EXERCISE DIRECTIONS: In the data below, find the line that contains "cell volume per atom: 22.4 Å³/atom" and the line that contains "Ru4Ir4Ni [I4/mmm]". Copy both, plus every line between them, exactly.

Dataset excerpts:
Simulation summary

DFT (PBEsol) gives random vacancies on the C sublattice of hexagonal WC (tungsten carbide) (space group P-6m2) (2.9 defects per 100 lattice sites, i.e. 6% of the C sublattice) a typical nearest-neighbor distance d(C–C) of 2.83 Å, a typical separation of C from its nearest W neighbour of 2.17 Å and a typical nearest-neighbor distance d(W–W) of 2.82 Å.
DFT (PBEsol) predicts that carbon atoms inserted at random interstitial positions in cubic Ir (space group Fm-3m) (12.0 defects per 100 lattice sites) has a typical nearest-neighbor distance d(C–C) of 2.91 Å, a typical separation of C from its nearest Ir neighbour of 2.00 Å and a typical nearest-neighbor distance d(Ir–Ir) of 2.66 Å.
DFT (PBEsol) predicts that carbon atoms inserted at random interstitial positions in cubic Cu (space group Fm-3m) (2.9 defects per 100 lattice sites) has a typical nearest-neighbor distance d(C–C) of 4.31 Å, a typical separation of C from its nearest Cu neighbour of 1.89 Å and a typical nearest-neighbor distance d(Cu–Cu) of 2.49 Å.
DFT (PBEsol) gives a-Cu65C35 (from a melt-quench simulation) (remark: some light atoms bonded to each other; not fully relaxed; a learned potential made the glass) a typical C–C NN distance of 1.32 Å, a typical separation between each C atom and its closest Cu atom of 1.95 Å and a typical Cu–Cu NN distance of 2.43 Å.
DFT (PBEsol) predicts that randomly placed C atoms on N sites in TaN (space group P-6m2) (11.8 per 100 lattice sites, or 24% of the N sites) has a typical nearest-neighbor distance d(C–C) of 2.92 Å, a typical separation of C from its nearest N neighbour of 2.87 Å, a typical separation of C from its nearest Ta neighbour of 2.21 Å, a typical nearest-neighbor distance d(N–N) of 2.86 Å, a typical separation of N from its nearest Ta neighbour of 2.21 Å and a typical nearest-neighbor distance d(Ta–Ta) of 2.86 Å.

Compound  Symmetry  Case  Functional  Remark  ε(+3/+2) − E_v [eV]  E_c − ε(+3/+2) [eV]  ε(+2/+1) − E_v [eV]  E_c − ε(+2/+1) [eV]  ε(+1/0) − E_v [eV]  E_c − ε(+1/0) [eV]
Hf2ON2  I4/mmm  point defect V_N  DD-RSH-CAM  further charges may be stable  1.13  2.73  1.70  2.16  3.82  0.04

==

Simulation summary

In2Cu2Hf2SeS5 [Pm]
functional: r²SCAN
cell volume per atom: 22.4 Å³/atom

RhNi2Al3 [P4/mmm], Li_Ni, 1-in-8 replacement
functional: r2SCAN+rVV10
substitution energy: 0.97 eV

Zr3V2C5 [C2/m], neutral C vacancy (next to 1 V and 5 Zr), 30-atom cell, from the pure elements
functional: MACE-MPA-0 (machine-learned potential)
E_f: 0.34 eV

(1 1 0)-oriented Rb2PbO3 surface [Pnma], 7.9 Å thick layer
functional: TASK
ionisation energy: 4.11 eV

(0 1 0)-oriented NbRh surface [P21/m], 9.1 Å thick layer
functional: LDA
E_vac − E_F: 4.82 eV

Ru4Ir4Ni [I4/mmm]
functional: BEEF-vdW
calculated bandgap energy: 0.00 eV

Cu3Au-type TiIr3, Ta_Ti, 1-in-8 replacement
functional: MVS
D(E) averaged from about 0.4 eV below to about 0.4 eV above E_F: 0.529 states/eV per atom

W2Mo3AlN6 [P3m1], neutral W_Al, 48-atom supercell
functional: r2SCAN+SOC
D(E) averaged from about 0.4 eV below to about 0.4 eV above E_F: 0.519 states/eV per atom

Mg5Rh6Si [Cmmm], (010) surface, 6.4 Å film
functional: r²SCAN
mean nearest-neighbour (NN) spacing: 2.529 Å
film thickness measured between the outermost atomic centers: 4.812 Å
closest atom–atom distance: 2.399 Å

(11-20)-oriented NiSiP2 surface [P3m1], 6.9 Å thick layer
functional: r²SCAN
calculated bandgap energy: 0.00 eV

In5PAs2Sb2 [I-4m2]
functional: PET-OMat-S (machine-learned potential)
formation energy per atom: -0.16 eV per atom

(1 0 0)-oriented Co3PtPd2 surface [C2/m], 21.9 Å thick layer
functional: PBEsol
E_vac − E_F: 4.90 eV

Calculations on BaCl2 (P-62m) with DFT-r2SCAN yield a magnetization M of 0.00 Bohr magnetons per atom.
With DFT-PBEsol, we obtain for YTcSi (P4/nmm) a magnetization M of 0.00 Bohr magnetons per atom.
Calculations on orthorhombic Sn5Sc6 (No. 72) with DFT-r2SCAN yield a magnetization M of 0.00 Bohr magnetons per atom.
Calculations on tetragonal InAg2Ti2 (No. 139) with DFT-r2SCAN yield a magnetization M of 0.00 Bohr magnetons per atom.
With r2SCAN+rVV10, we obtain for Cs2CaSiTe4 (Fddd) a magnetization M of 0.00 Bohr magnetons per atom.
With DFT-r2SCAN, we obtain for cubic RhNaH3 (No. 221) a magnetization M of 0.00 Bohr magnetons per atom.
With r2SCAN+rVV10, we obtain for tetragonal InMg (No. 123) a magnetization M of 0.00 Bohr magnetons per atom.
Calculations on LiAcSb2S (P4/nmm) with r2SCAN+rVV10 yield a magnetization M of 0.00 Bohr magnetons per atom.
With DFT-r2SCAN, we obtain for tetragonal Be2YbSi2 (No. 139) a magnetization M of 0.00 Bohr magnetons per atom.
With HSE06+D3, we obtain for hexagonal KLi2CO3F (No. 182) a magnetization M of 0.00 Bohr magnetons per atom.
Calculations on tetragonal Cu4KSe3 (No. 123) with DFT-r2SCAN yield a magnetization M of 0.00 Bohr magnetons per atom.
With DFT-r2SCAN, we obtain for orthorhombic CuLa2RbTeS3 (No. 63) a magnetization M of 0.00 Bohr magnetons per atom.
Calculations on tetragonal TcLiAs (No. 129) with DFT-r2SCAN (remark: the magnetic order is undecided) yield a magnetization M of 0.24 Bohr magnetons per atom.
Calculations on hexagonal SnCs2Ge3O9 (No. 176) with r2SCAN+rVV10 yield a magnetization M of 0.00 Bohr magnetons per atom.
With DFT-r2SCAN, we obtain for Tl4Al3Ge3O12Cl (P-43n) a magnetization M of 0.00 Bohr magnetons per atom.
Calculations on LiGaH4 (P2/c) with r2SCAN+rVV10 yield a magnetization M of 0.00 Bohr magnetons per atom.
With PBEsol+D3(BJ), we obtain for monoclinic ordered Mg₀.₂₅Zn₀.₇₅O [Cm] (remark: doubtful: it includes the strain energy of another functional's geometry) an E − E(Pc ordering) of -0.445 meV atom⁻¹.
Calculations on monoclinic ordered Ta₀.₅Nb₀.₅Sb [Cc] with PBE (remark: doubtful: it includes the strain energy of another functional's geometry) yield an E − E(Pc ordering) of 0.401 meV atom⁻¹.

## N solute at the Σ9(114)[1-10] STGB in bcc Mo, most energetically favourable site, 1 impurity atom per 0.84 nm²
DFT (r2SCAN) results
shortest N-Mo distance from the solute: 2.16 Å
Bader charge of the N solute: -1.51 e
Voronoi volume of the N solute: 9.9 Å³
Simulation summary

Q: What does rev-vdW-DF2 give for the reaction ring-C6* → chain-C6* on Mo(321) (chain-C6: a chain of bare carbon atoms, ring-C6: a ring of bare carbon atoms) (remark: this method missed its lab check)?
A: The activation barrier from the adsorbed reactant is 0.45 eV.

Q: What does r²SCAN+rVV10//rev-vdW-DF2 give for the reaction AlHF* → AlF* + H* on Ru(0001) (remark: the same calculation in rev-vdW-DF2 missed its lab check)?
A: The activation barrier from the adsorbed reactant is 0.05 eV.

ANSWER SECTION:
cell volume per atom: 22.4 Å³/atom

RhNi2Al3 [P4/mmm], Li_Ni, 1-in-8 replacement
functional: r2SCAN+rVV10
substitution energy: 0.97 eV

Zr3V2C5 [C2/m], neutral C vacancy (next to 1 V and 5 Zr), 30-atom cell, from the pure elements
functional: MACE-MPA-0 (machine-learned potential)
E_f: 0.34 eV

(1 1 0)-oriented Rb2PbO3 surface [Pnma], 7.9 Å thick layer
functional: TASK
ionisation energy: 4.11 eV

(0 1 0)-oriented NbRh surface [P21/m], 9.1 Å thick layer
functional: LDA
E_vac − E_F: 4.82 eV

Ru4Ir4Ni [I4/mmm]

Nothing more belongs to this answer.